> PROBLEM TO WORK ON
Your task is to repeat the entries exactly from their first line through the line with "non-crystalline As8Sb21Te35S36 by", and to stop there.

> SOURCE MATERIAL
***
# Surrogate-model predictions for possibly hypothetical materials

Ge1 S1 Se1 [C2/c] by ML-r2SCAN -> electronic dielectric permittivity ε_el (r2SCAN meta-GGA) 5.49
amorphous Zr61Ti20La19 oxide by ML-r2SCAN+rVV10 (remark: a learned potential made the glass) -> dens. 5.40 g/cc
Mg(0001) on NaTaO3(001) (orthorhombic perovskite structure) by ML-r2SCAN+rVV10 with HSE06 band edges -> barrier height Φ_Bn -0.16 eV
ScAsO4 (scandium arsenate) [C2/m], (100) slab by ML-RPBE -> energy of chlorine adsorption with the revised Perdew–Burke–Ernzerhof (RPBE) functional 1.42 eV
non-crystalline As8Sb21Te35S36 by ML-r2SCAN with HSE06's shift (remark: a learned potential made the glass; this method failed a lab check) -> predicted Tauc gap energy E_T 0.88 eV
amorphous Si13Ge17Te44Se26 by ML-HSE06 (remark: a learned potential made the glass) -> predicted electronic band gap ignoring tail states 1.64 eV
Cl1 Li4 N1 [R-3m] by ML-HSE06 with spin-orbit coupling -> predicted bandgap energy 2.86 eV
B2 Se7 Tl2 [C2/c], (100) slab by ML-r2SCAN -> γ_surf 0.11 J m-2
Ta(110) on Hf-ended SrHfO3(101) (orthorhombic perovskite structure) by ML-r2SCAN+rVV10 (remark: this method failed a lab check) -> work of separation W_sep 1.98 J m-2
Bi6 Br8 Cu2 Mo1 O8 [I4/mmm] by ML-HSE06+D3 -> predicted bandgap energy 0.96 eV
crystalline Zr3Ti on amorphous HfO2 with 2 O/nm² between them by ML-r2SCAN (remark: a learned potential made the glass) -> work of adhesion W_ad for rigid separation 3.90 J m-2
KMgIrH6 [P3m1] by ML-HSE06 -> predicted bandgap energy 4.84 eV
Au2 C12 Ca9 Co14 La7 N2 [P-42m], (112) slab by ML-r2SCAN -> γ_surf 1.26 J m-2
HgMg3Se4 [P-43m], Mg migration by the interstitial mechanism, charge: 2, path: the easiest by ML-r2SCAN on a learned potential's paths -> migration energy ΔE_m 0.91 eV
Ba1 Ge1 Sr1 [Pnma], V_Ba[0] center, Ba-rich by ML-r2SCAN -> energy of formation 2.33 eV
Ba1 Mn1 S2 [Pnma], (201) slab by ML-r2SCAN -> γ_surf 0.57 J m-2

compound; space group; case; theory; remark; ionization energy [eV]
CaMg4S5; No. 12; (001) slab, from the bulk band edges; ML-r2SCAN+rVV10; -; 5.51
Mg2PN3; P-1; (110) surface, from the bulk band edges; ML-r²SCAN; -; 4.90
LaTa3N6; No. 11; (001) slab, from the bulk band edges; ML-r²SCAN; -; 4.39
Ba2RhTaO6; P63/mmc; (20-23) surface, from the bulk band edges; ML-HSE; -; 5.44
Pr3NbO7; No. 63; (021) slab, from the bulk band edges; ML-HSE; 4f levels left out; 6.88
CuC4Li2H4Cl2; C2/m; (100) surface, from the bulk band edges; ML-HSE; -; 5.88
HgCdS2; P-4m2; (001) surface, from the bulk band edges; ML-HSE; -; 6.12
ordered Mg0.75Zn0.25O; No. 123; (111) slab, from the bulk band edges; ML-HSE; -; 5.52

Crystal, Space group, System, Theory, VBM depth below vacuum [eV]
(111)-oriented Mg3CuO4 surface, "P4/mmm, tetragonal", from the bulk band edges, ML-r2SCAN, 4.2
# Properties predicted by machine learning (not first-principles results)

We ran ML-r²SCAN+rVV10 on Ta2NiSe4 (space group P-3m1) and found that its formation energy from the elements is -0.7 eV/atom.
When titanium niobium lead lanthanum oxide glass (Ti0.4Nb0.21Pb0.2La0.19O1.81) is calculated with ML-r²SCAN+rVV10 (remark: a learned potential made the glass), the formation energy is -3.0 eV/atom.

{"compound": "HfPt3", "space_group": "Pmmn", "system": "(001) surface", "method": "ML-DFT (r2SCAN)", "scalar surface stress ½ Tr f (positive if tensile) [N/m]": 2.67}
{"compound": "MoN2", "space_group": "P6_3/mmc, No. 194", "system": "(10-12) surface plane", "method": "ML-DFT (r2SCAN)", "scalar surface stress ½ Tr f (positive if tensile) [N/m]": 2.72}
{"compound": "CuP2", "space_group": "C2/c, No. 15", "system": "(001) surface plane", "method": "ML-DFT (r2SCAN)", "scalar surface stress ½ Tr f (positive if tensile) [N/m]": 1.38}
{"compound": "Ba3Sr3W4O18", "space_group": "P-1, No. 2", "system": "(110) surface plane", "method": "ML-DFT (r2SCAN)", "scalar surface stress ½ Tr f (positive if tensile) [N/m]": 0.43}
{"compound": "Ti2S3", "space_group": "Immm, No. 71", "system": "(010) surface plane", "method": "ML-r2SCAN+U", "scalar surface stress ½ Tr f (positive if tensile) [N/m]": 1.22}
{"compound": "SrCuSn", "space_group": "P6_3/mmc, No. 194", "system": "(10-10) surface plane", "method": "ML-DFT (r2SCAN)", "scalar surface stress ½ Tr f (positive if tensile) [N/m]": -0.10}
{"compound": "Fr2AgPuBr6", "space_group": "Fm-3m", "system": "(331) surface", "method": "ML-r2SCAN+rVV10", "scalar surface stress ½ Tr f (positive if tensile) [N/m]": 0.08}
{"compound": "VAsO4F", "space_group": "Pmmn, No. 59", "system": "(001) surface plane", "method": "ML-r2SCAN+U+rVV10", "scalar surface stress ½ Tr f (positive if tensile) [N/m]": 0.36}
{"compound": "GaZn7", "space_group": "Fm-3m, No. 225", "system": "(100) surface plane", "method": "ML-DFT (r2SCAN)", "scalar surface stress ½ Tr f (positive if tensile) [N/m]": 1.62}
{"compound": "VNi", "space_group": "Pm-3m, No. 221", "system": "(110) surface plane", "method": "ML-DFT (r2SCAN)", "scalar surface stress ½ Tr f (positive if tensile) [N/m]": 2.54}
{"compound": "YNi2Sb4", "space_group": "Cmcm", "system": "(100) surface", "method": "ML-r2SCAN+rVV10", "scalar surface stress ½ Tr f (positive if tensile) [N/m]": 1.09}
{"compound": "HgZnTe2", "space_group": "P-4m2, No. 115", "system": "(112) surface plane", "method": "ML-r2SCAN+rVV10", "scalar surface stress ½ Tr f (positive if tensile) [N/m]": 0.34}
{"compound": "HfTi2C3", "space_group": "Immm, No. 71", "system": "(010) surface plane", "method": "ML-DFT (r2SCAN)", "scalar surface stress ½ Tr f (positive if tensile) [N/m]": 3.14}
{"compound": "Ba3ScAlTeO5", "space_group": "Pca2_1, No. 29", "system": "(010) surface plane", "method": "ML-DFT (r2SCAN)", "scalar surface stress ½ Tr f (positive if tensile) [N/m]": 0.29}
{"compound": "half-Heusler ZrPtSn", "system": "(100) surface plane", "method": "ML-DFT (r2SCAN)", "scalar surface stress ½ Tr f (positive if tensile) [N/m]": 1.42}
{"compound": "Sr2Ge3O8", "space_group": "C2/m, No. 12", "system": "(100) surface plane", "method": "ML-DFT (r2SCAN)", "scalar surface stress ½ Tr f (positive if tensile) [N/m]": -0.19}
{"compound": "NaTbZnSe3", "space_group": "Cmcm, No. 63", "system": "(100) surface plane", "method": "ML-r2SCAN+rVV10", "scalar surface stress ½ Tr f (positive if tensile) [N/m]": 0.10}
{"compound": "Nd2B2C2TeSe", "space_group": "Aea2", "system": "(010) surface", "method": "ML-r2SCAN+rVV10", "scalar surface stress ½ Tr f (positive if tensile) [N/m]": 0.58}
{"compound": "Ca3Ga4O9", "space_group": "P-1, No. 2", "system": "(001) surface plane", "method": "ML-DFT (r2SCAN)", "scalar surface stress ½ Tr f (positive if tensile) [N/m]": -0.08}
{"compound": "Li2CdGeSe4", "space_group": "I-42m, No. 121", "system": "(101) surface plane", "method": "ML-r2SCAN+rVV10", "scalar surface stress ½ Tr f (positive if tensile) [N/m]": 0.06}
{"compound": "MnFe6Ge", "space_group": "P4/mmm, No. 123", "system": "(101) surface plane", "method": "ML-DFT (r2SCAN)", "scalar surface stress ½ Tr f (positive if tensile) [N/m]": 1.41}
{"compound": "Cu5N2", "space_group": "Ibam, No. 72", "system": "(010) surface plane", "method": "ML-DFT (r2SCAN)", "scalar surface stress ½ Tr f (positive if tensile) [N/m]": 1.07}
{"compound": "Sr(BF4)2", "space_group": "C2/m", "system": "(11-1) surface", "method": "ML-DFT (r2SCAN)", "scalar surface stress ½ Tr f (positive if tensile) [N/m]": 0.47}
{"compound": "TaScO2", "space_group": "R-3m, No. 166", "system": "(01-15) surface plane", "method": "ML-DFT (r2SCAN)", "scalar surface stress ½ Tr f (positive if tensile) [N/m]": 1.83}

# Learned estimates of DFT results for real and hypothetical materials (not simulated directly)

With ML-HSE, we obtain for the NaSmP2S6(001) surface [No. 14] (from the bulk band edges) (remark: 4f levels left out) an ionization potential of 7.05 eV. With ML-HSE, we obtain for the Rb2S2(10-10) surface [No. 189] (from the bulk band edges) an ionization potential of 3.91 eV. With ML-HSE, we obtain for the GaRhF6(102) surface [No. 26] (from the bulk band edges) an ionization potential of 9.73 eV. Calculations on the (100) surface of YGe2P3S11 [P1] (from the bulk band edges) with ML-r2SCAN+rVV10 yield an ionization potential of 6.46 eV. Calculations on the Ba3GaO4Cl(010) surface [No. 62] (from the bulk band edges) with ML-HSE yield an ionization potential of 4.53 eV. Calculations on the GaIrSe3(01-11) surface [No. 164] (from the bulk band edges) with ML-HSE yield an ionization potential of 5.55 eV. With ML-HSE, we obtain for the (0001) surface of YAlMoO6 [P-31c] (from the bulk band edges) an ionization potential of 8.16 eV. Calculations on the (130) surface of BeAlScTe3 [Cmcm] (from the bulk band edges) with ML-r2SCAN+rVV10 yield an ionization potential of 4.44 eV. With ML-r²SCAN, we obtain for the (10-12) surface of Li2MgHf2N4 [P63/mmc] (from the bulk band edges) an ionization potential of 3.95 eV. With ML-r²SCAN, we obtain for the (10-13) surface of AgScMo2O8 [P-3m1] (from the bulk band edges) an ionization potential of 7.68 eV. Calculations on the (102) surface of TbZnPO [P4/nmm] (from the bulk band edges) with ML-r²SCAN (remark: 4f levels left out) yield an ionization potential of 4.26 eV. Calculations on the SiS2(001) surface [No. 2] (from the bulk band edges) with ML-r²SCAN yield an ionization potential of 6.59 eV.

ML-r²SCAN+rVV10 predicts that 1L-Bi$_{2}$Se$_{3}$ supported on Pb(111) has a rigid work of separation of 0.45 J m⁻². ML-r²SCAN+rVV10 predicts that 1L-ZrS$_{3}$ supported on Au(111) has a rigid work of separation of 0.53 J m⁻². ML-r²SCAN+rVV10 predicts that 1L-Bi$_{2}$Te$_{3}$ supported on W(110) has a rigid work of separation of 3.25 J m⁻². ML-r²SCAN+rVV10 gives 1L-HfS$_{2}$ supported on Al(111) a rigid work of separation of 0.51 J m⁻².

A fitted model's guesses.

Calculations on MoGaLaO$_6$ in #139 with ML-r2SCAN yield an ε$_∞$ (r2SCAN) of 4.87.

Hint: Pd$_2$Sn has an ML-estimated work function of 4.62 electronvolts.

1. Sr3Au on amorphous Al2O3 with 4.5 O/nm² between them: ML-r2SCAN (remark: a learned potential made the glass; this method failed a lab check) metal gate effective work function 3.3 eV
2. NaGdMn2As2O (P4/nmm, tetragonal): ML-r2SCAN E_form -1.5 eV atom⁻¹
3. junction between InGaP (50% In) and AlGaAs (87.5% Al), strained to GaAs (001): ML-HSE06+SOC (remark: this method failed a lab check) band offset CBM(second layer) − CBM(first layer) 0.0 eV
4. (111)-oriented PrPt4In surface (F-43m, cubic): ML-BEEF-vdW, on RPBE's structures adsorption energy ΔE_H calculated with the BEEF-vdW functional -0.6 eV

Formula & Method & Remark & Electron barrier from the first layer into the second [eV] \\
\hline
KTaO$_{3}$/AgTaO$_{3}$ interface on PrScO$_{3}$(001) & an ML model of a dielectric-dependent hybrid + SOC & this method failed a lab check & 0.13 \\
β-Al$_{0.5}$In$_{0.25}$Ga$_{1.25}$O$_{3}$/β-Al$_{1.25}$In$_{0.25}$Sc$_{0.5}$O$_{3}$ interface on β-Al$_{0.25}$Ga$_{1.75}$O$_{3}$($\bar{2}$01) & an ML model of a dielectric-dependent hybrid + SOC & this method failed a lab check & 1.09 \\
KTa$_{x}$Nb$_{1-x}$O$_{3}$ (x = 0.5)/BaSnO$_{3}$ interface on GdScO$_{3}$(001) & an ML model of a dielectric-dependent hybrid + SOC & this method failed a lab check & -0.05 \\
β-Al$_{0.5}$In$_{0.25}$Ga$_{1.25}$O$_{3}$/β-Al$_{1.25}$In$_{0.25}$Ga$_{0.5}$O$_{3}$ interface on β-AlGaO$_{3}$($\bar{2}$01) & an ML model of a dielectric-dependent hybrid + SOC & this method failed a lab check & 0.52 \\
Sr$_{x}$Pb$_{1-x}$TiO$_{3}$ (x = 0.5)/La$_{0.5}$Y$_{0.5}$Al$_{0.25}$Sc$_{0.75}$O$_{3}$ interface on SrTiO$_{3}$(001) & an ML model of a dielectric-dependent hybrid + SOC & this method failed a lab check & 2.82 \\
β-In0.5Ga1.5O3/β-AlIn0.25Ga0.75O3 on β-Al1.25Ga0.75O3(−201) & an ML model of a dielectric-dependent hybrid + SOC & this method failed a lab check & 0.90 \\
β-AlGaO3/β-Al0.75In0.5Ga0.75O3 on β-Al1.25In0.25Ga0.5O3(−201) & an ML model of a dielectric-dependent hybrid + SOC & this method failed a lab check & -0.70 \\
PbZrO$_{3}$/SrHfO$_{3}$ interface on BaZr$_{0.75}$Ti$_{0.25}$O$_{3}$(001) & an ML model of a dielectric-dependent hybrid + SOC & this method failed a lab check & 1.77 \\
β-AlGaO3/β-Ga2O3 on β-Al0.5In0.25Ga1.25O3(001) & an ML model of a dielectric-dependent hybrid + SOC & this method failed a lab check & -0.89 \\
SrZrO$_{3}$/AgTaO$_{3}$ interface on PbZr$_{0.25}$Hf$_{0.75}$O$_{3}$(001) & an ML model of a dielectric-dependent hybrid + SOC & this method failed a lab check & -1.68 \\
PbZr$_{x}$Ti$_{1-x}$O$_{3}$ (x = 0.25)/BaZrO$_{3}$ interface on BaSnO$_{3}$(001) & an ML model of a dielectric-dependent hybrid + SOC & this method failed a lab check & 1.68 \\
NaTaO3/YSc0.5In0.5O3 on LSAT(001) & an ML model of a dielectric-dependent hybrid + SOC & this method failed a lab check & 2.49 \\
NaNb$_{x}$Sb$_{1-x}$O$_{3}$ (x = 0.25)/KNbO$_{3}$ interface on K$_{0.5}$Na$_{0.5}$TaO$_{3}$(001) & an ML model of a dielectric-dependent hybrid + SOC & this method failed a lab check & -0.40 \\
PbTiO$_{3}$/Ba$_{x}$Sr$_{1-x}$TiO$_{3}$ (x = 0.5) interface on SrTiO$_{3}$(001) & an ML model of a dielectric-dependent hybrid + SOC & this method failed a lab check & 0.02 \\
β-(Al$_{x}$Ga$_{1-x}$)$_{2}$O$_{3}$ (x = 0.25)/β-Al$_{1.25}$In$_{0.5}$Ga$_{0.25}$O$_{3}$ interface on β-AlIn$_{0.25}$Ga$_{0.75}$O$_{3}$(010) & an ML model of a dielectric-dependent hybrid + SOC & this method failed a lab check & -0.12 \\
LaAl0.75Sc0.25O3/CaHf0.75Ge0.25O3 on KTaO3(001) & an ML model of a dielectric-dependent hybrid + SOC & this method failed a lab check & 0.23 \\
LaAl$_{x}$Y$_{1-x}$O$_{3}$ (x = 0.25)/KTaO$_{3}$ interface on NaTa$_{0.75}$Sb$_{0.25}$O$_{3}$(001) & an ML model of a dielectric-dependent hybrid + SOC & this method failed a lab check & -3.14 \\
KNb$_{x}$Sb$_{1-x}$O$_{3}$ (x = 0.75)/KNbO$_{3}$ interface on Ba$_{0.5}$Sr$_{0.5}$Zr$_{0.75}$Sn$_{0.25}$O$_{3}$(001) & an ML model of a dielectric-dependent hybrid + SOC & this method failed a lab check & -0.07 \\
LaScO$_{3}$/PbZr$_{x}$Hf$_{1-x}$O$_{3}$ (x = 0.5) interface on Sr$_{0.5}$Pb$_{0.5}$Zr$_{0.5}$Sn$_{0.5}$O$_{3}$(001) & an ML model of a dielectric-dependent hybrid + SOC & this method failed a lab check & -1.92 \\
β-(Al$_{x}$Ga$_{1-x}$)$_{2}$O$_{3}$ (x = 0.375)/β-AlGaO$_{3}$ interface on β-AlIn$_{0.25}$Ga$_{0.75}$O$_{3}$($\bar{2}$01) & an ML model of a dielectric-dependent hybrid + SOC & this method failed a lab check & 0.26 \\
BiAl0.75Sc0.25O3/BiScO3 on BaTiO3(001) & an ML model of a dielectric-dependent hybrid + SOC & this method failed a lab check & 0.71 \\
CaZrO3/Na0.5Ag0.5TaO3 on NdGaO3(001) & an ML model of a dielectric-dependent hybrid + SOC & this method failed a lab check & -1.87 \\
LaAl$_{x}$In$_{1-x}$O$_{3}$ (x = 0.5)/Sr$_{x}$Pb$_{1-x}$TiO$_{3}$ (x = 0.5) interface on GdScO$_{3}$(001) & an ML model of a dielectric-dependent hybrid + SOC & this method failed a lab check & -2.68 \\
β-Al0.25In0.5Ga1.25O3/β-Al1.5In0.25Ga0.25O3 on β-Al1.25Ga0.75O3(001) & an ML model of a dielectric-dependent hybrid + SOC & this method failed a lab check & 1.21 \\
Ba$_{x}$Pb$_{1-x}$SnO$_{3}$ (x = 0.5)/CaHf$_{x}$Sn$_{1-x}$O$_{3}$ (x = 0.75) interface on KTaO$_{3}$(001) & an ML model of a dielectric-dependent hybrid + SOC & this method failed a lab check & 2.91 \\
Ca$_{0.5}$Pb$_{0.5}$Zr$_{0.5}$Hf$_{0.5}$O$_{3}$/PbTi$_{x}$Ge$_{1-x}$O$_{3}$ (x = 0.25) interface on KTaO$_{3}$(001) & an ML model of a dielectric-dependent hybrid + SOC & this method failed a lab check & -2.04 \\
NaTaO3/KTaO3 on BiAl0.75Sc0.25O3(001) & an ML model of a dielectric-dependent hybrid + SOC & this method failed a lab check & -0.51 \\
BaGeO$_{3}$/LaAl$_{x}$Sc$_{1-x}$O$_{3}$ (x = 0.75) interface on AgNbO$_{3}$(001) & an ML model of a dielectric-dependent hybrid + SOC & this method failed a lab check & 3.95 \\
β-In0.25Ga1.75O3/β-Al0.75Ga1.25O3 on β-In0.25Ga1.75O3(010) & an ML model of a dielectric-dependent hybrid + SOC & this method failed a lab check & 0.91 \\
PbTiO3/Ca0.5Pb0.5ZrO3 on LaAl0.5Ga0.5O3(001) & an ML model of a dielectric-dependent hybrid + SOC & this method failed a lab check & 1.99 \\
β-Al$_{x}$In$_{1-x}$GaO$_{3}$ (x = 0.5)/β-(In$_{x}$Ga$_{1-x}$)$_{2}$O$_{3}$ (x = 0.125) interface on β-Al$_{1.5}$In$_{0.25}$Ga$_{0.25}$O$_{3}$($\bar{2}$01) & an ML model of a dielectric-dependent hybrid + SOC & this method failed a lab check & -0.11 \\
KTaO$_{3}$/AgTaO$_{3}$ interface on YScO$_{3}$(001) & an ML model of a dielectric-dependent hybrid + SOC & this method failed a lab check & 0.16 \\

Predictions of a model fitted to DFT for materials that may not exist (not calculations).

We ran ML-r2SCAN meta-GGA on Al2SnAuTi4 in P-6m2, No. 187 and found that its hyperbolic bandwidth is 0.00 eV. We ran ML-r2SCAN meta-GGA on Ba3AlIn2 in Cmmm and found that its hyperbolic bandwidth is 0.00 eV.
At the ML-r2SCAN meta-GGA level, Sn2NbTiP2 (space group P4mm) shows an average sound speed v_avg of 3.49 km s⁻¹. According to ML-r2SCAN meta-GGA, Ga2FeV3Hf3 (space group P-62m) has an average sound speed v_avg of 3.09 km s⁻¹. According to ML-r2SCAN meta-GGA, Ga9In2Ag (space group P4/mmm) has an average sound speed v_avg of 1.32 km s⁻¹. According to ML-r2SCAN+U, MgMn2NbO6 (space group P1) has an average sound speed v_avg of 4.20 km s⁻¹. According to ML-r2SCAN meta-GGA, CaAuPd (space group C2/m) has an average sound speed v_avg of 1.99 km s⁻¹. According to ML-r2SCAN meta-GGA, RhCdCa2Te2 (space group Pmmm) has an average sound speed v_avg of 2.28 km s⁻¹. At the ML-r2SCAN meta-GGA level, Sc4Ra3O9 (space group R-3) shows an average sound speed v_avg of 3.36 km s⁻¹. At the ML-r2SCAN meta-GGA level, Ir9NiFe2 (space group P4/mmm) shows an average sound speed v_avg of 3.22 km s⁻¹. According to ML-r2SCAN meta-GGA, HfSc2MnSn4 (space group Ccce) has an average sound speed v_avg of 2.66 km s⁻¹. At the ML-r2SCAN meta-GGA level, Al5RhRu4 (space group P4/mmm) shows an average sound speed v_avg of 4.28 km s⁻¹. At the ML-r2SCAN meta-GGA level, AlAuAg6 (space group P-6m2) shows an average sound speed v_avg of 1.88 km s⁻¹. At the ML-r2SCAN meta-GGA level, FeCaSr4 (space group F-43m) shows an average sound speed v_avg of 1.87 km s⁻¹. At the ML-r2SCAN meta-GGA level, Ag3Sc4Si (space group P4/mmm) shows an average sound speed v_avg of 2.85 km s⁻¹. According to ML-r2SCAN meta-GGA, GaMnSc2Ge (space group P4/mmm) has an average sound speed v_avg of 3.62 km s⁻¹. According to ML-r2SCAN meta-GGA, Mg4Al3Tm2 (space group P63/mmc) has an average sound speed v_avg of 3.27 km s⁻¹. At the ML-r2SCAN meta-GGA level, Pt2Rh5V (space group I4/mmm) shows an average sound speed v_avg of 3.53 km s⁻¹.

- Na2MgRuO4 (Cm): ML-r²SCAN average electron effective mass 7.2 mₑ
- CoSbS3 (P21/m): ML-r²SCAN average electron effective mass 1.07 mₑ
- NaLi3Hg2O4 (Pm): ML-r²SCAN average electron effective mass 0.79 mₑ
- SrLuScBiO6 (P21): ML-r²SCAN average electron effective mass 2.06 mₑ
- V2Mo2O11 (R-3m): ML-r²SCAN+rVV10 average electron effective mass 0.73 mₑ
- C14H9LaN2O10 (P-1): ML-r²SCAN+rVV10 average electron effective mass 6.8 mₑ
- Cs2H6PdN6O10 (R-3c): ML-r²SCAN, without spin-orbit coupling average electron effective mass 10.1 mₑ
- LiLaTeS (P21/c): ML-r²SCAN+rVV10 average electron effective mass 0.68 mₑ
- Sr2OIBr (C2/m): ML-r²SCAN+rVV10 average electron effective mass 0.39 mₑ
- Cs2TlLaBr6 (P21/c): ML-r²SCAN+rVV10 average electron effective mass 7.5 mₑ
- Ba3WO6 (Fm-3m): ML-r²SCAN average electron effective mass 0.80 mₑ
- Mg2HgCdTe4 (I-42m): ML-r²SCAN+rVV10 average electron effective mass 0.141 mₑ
***
> ANSWER BOX
# Surrogate-model predictions for possibly hypothetical materials

Ge1 S1 Se1 [C2/c] by ML-r2SCAN -> electronic dielectric permittivity ε_el (r2SCAN meta-GGA) 5.49
amorphous Zr61Ti20La19 oxide by ML-r2SCAN+rVV10 (remark: a learned potential made the glass) -> dens. 5.40 g/cc
Mg(0001) on NaTaO3(001) (orthorhombic perovskite structure) by ML-r2SCAN+rVV10 with HSE06 band edges -> barrier height Φ_Bn -0.16 eV
ScAsO4 (scandium arsenate) [C2/m], (100) slab by ML-RPBE -> energy of chlorine adsorption with the revised Perdew–Burke–Ernzerhof (RPBE) functional 1.42 eV
non-crystalline As8Sb21Te35S36 by ML-r2SCAN with HSE06's shift (remark: a learned potential made the glass; this method failed a lab check) -> predicted Tauc gap energy E_T 0.88 eV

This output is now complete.